> **What to do**:
Copy out exactly every line from the line containing "Output of a DFT surrogate (not calculations)" until the records below end, inclusive of both boundary lines.

> **Supplied records**:
Estimates, from a fitted model

Columns: ML-estimated bulk modulus [gigapascals]; ML-estimated enthalpy of formation [eV/atom]
LuO2 185, -3.35
Ca0.35La0.65FeO2.833 156, -2.74
Os2O 320, -0.18
R-3m Sr2NiSO6 103, -2.39
Zr0.8Sc0.2O1.9259 181, -3.79
S2Cu3F2 60, -0.87
Fd-3m Sn3S4 32.8, -0.49
PrMnIn5 63, -0.32
P63/mmc Ti3Si0.53Ge0.47C2 172, -0.90
Nb5S4 142, -0.99
Ni2W3N 372, -0.18
LaMn0.6Fe0.4O3 141, -2.92
NaAs 26.3, -0.40
Cr4InHO8 205, -2.16
FeBrO 32.6, -1.25
La2Rh5F21 55, -2.52
Fm-3m MgCrNi 104, -0.05
CePt3 171, -0.94
Ba3Co5O8 91, -1.92
P-3m1 Au0.3Pd0.7S2 44.2, -0.19
BaTiI6 13.8, -1.27
Ge0.16Sn0.84Te 36.0, -0.30
MgZrO3 161, -3.52
AlGe0.92Si0.08 72, -0.07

Formula; Symmetry; Theory; Remark; Result
Be2CdO2Se6TeZn6; #63; ML-HSE06; -; estimated band gap 2.14 eV
NaCl-type ErAs(100) contact to hexagonal CdS(0001)A; -; ML-r2SCAN+rVV10 with HSE06 band edges; "this method failed a lab check; 4f levels left out"; electron barrier 0.51 eV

Properties predicted by machine learning for known or invented materials (not simulated directly):

When a hydrogen interstitial defect in ordered In1.5Ga0.5O3 [#148] is calculated with an ML model of the study of a defect (r2SCAN, against HSE06's band edges) (remark: further charges may be stable), the defect's formation energy in mid-gap, under the growth that favours it is -0.3 eV.
We ran ML-r2SCAN+rVV10 with HSE06 band edges on Ni on Mn's site in RaMn2P2 [I4/mmm] (in the growth that favours it most) (remark: further charges may be stable) and found that its formation energy with Fermi level in mid gap is 0.9 eV.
Sc3Sn2 [P42/mnm], (101) surface | ML-DFT-r2SCAN | tensile surface stress averaged over directions: 0.77 N/m
AgCuK₂S₄ [I-42m, #121], (1 0 2) surface | ML-DFT-r2SCAN | tensile surface stress averaged over directions: 0.15 N/m
CaCo₂Si₂ [I4/mmm, #139], (0 0 1) surface | ML-DFT-r2SCAN | tensile surface stress averaged over directions: 0.81 N/m
La5V3O7Y6 [Pmmn], (001) surface | ML-DFT-r2SCAN | tensile surface stress averaged over directions: 0.89 N/m
CrNiP₃ [Cmcm, #63], (1 0 0) surface | ML-DFT-r2SCAN | tensile surface stress averaged over directions: 0.51 N/m
MgPo(BO3)2 [R-3], (11-26) surface | ML-DFT-r2SCAN | tensile surface stress averaged over directions: 0.93 N/m
Sb₂US₅ [Pnma, #62], (0 1 1) surface | ML-DFT-r2SCAN | tensile surface stress averaged over directions: 0.29 N/m
La4RhCu3 [Pmm2], (100) surface | ML-DFT-r2SCAN | tensile surface stress averaged over directions: 0.84 N/m
ScLi [P6₃/mmc, #194], (0001) surface | ML-DFT-r2SCAN | tensile surface stress averaged over directions: 0.28 N/m
SrMgAu₂Si [I-4m2, #119], (1 0 3) surface | ML-DFT-r2SCAN | tensile surface stress averaged over directions: 0.54 N/m
ordered Sr₁.₅Ca₁.₅AsP [P6₃/mmc, #194], (0001) surface | ML-r²SCAN+rVV10 | tensile surface stress averaged over directions: 0.02 N/m
SrPdGa₆ [P4/mmm, #123], (1 0 2) surface | ML-DFT-r2SCAN | tensile surface stress averaged over directions: 1.06 N/m
SrWGe₂ [Cmcm, #63], (0 0 1) surface | ML-DFT-r2SCAN | tensile surface stress averaged over directions: 1.15 N/m
GdCoO3 [Pnma], (010) surface | ML-r²SCAN+U | tensile surface stress averaged over directions: -0.39 N/m
LiMnFeSbO6 [C2/m], (11-2) surface | ML-r²SCAN+U | tensile surface stress averaged over directions: 1.25 N/m
Co₃Pd₂Si [Cmmm, #65], (2 2 1) surface | ML-DFT-r2SCAN | tensile surface stress averaged over directions: 2.38 N/m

According to ML-DFT-r2SCAN, tetragonal Mg2PbBaF8 (I-4m2) has a mh of 3.3 m0.
According to ML-DFT-r2SCAN, amorphous Ti75Sr18Ta7 oxide (remark: a learned potential made the glass) has a static dielectric constant of 25.6.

Output of a DFT surrogate (not calculations)

| crystal | functional | predicted band gap Eg of In0.75Ga0.25P [eV] |
|---|---|---|
| In0.75Ga0.25P/InP on GaAs(001) | ML-HSE06 + spin-orbit coupling | 1.61 |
AlZn<sub>5</sub>Cu<sub>4</sub>Au in P4mm
functional: ML-r²SCAN
bulk modulus K: 130 GPa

> **Your solution**:
Output of a DFT surrogate (not calculations)

| crystal | functional | predicted band gap Eg of In0.75Ga0.25P [eV] |
|---|---|---|
| In0.75Ga0.25P/InP on GaAs(001) | ML-HSE06 + spin-orbit coupling | 1.61 |
AlZn<sub>5</sub>Cu<sub>4</sub>Au in P4mm
functional: ML-r²SCAN
bulk modulus K: 130 GPa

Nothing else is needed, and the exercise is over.